-- YOUR GOAL --
Starting at the line containing "According to r²SCAN+rVV10, SnF3" and ending at the line containing "At the r²SCAN+U", print every line of the material below exactly, both ends included, and stop there.

-- MATERIALS PROVIDED --
···

Calculated properties

According to r²SCAN+rVV10, monoclinic Al2GeSiTe6 in Cc has a calculated bandgap of 1.3 eV.
According to r²SCAN+rVV10, SnF3 in P-1 has a calculated bandgap of 4.0 eV.
At the r2SCAN level, monoclinic Hf3N5Sc in Cm shows a calculated bandgap of 1.7 eV.
At the r²SCAN+U level, orthorhombic Al2BO6V in Pnma shows a calculated bandgap of 1.9 eV.
According to r2SCAN, rhombohedral Al3Pd4Sc in R-3m has a calculated bandgap of 0.0 eV.
According to PBEsol, Ti2VRu6SnGe2 in I4/mmm has a calculated bandgap of 0.0 eV.
According to r²SCAN+rVV10, rhombohedral AsBO3 in R3 has a calculated bandgap of 4.5 eV.
At the HSE06 level, cubic CuFeO2 in I2_13 shows a calculated bandgap of 2.8 eV. In the lab, CuFeO2 (R-3m) shows a band gap of 1.5 eV (p-type).
At the r2SCAN level, orthorhombic AuCa4Sb3 in P2_12_12_1 shows a calculated bandgap of 0.3 eV.
According to r2SCAN, rhombohedral Mg9Nb7O24 in R3 has a calculated bandgap of 0.0 eV.
At the HSE06 level, rhombohedral FMn in R-3m shows a calculated bandgap of 1.8 eV.
At the r2SCAN level, tetragonal AlAu6Cu2 in P4_2/mnm shows a calculated bandgap of 0.0 eV.
According to HSE06, Mn2GeWO6 in P21/c has a calculated bandgap of 1.6 eV.
At the HSE06 level, rhombohedral O3RuTl in R-3 shows a calculated bandgap of 2.0 eV.
According to r²SCAN+rVV10, cubic O4Ru in I-43m has a calculated bandgap of 2.4 eV.
At the r²SCAN+rVV10 level, trigonal Bi3W in P-3m1 shows a calculated bandgap of 0.0 eV.
At the r2SCAN level, trigonal Gd2Mg2O5 in P-3m1 shows a calculated bandgap of 4.2 eV.
According to r2SCAN, NbZnAlSi in Imm2 has a calculated bandgap of 0.0 eV.
According to r²SCAN+rVV10, orthorhombic AuNbSbTe4 in Amm2 has a calculated bandgap of 0.0 eV.
At the r²SCAN+rVV10 level, rhombohedral Sb8Sm5Th3 in R-3m (remark: 4f levels left out) shows a calculated bandgap of 0.0 eV.
According to an optimally tuned hybrid with spin-orbit coupling, orthorhombic BaNbO4Rb in P2_12_12_1 has a calculated bandgap of 7.0 eV.
At the HSE06 level, monoclinic FO4Rh3 in Cm shows a calculated bandgap of 2.1 eV.
At the r²SCAN+rVV10 level, monoclinic C2F4O4S in P2_1/c shows a calculated bandgap of 7.0 eV.
At the HSE06 with spin-orbit coupling level, trigonal PoSeTe in P-3m1 shows a calculated bandgap of 0.0 eV.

···

-- WRITTEN RESPONSE --
According to r²SCAN+rVV10, SnF3 in P-1 has a calculated bandgap of 4.0 eV.
At the r2SCAN level, monoclinic Hf3N5Sc in Cm shows a calculated bandgap of 1.7 eV.
At the r²SCAN+U level, orthorhombic Al2BO6V in Pnma shows a calculated bandgap of 1.9 eV.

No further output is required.